» **Problem to solve**: The word "within" marks the lines you need; copy each of them from the data.

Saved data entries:
Simulation summary

underdense amorphous InGaZnO4 of density 4.75 g/cm³, O atom (bonded to 3 In and 1 Zn; 2.72 Å from the defect) at an O vacancy (charge 0; the missing O was bonded to 1 In, 2 Ga and 1 Zn; nearest metals Ga at 1.6 Å, In at 2.1 Å, Ga at 2.2 Å, Zn at 2.5 Å and Ga at 2.9 Å)
functional: r²SCAN
remark: not checked against measurements; a learned potential made the glass; with the core hole its sign may differ
O 1s binding energy shift without final-state effects, relative to the O average in the defect-free film: 0.14 eV
O 1s binding energy shift in the initial-state approximation, relative to the same atom without the defect: 0.04 eV

amorphous In-Ga-Zn-O (In:Ga:Zn = 4:2:3), O atom (bonded to 3 In; 3.62 Å from the defect) at interstitial H (charge -1; as H on metal; nearest metals In at 1.7 Å, In at 2.4 Å, In at 3.1 Å, Zn at 3.3 Å and Zn at 3.6 Å)
functional: r²SCAN
remark: not checked against measurements; a learned potential made the glass; usually not the lowest form at this charge; without the cell's charged background, about 0.2 eV higher per unit of positive charge; with the core hole its sign may differ
O 1s binding energy shift without final-state effects, relative to the O average in the defect-free film: 0.40 eV
O 1s binding energy shift in the initial-state approximation, relative to the same atom without the defect: 0.04 eV

amorphous In-Ga-Zn-O (In:Ga:Zn = 2:1:1), O atom (bonded to 3 In and 1 Ga; 3.57 Å from the defect) at interstitial H (charge -1; as a hydroxyl; nearest metals Ga at 2.5 Å, Ga at 2.6 Å, In at 2.8 Å, Ga at 3.1 Å and Ga at 3.1 Å)
functional: r²SCAN
remark: not checked against measurements; a learned potential made the glass; it may ionize in a larger cell; metals trap two of the electrons, and in HSE06 such forms are almost never as stable as charge +1; includes a lasting rearrangement of the glass; without the cell's charged background, about 0.2 eV higher per unit of positive charge; with the core hole its sign may differ
O 1s binding energy shift without final-state effects, relative to the O average in the defect-free film: 0.24 eV
O 1s binding energy shift in the initial-state approximation, relative to the same atom without the defect: 0.07 eV

amorphous In-Ga-Zn-O (In:Ga:Zn = 5:1:6), O atom (bonded to 1 In and 2 Zn; 3.17 Å from the defect) at an O vacancy (charge 0; the missing O was bonded to 3 In and 1 Zn; nearest metals In at 1.5 Å, Zn at 1.8 Å, In at 2.3 Å, In at 2.9 Å and Zn at 3.3 Å)
functional: r²SCAN
remark: not checked against measurements; a learned potential made the glass; with the core hole its sign may differ
O 1s binding energy shift without final-state effects, relative to the O average in the defect-free film: 0.04 eV
O 1s binding energy shift in the initial-state approximation, relative to the same atom without the defect: 0.08 eV

amorphous In-Ga-Zn-O (In:Ga:Zn = 2:1:3), O atom (bonded to 2 In and 1 Ga; 3.33 Å from the defect) at interstitial H (charge -1; as H on metal; nearest metals Zn at 1.6 Å, Zn at 1.9 Å, Zn at 2.8 Å, Zn at 3.0 Å and In at 3.1 Å)
functional: r²SCAN
remark: not checked against measurements; a learned potential made the glass; the structure isn't a minimum in HSE06; usually not the lowest form at this charge; without the cell's charged background, about 0.2 eV higher per unit of positive charge; with the core hole its sign may differ
O 1s binding energy shift without final-state effects, relative to the O average in the defect-free film: 0.36 eV
O 1s binding energy shift in the initial-state approximation, relative to the same atom without the defect: -0.12 eV

a-GaZnO (Ga:Zn = 1:5), O atom (bonded to 4 Zn; 3.10 Å from the defect) at an O vacancy holding one H (charge -1; as H on metal; the missing O was bonded to 2 Ga and 1 Zn; nearest metals Ga at 1.7 Å, Zn at 1.8 Å, Ga at 2.5 Å, Zn at 3.1 Å and Zn at 3.3 Å)
functional: r²SCAN
remark: not checked against measurements; a learned potential made the glass; metals trap two of the electrons, and in HSE06 such forms are almost never as stable as charge +1; without the cell's charged background, about 0.2 eV higher per unit of positive charge; with the core hole its sign may differ
O 1s binding energy shift without final-state effects, relative to the O average in the defect-free film: -0.20 eV
O 1s binding energy shift in the initial-state approximation, relative to the same atom without the defect: -0.30 eV

glassy In2O3, O atom (neighbours In at 2.13 Å (which has 6 O), In at 2.15 Å (5 O), In at 2.18 Å (6 O), In at 2.43 Å (5 O); 3.04 Å from the defect) at an O vacancy (charge +2; the missing O was bonded to 3 In; nearest metals In at 2.1 Å, In at 2.5 Å, In at 3.3 Å, In at 3.4 Å and In at 3.5 Å)
functional: r²SCAN
remark: not checked against measurements; a learned potential made the glass; includes a lasting rearrangement of the glass; without the cell's charged background, about 0.2 eV higher per unit of positive charge; with the core hole its sign may differ
O 1s binding energy shift without final-state effects, relative to the O average in the defect-free film: 0.53 eV
O 1s binding energy shift in the initial-state approximation, relative to the same atom without the defect: 0.71 eV

amorphous In-Ga oxide (In:Ga = 1:5), O atom (bonded to 1 In and 2 Ga; 2.83 Å from the defect) at an O vacancy holding one H (charge +1; as H on metal; the missing O was bonded to 3 Ga; nearest metals Ga at 1.8 Å, Ga at 1.8 Å, Ga at 2.2 Å, Ga at 3.5 Å and Ga at 3.9 Å)
functional: r²SCAN
remark: not checked against measurements; a learned potential made the glass; without the cell's charged background, about 0.2 eV higher per unit of positive charge; with the core hole its sign may differ
O 1s binding energy shift without final-state effects, relative to the O average in the defect-free film: 0.17 eV
O 1s binding energy shift in the initial-state approximation, relative to the same atom without the defect: 0.26 eV

amorphous In-Ga-Zn-O (In:Ga:Zn = 2:2:1), O atom (bonded to 2 In and 2 Ga; 3.77 Å from the defect) at interstitial H (charge -1; as a hydroxyl; nearest metals Ga at 2.4 Å, Zn at 2.6 Å, Zn at 2.6 Å, In at 2.8 Å and Ga at 2.9 Å)
functional: r²SCAN
remark: not checked against measurements; a learned potential made the glass; it may ionize in a larger cell; metals trap two of the electrons, and in HSE06 such forms are almost never as stable as charge +1; without the cell's charged background, about 0.2 eV higher per unit of positive charge; with the core hole its sign may differ
O 1s binding energy shift without final-state effects, relative to the O average in the defect-free film: 0.35 eV
O 1s binding energy shift in the initial-state approximation, relative to the same atom without the defect: -0.06 eV

amorphous Ga2O3, O atom (bonded to 3 Ga; 3.22 Å from the defect) at interstitial H (charge -1; as H on metal; nearest metals Ga at 1.6 Å, Ga at 2.4 Å, Ga at 2.6 Å, Ga at 2.9 Å and Ga at 2.9 Å)
functional: r²SCAN
remark: not checked against measurements; a learned potential made the glass; the structure isn't a minimum in HSE06; usually not the lowest form at this charge; without the cell's charged background, about 0.2 eV higher per unit of positive charge; with the core hole its sign may differ
O 1s binding energy shift without final-state effects, relative to the O average in the defect-free film: -0.18 eV
O 1s binding energy shift in the initial-state approximation, relative to the same atom without the defect: -0.01 eV

amorphous In-Ga-Zn-O (In:Ga:Zn = 1:2:1), O atom (bonded to 1 In, 1 Ga and 2 Zn; 2.63 Å from the defect) at interstitial H (charge -1; as H on metal; nearest metals Zn at 1.6 Å, In at 2.2 Å, Ga at 2.2 Å, Ga at 3.3 Å and Zn at 3.6 Å)
functional: r²SCAN
remark: not checked against measurements; a learned potential made the glass; usually not the lowest form at this charge; includes a lasting rearrangement of the glass; without the cell's charged background, about 0.2 eV higher per unit of positive charge; with the core hole its sign may differ
O 1s binding energy shift without final-state effects, relative to the O average in the defect-free film: -0.13 eV
O 1s binding energy shift in the initial-state approximation, relative to the same atom without the defect: -0.09 eV

amorphous In-Ga-Zn oxide (In:Ga:Zn = 1:1:4), interstitial H (charge -1; with two electrons trapped on metals)
functional: r²SCAN
remark: not checked against measurements; a learned potential made the glass; without the cell's charged background, about 0.2 eV higher per unit of positive charge; with the core hole its sign may differ; most sites may ionize in a larger cell; some sites aren't minima in HSE06; some sites include a lasting rearrangement of the glass; most sites are probably less stable than at charge +1
site-averaged initial-state chemical shift of the O 1s binding energy (mean for O up to 4 Å from the defect, OH groups excluded, relative to their own defect-free values, 16 defect sites): -0.06 eV
initial-state ΔEB(O 1s) (mean for non-hydroxyl O within 4 Å of the defect, referenced to the same atoms in the defect-free cell, lowest of 16 sites): -0.21 eV
initial-state O 1s binding energy shift (averaged over non-hydroxyl O within 4 Å of the defect, relative to the same atoms in the defect-free structure, maximum of 16 sites): 0.12 eV

a-InZnO (In:Zn = 2:1), O atom (bonded to 4 In; 3.63 Å from the defect) at an O vacancy holding one H (charge -1; as H on metal; the missing O was bonded to 3 In and 1 Zn; nearest metals Zn at 1.8 Å, In at 1.8 Å, In at 2.2 Å, Zn at 2.9 Å and In at 3.2 Å)
functional: r²SCAN
remark: not checked against measurements; a learned potential made the glass; it may ionize in a larger cell; metals trap two of the electrons, and in HSE06 such forms are almost never as stable as charge +1; without the cell's charged background, about 0.2 eV higher per unit of positive charge; with the core hole its sign may differ
O 1s binding energy shift without final-state effects, relative to the O average in the defect-free film: 0.12 eV
O 1s binding energy shift in the initial-state approximation, relative to the same atom without the defect: -0.12 eV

» **Exercise solution**:
initial-state ΔEB(O 1s) (mean for non-hydroxyl O within 4 Å of the defect, referenced to the same atoms in the defect-free cell, lowest of 16 sites): -0.21 eV
initial-state O 1s binding energy shift (averaged over non-hydroxyl O within 4 Å of the defect, relative to the same atoms in the defect-free structure, maximum of 16 sites): 0.12 eV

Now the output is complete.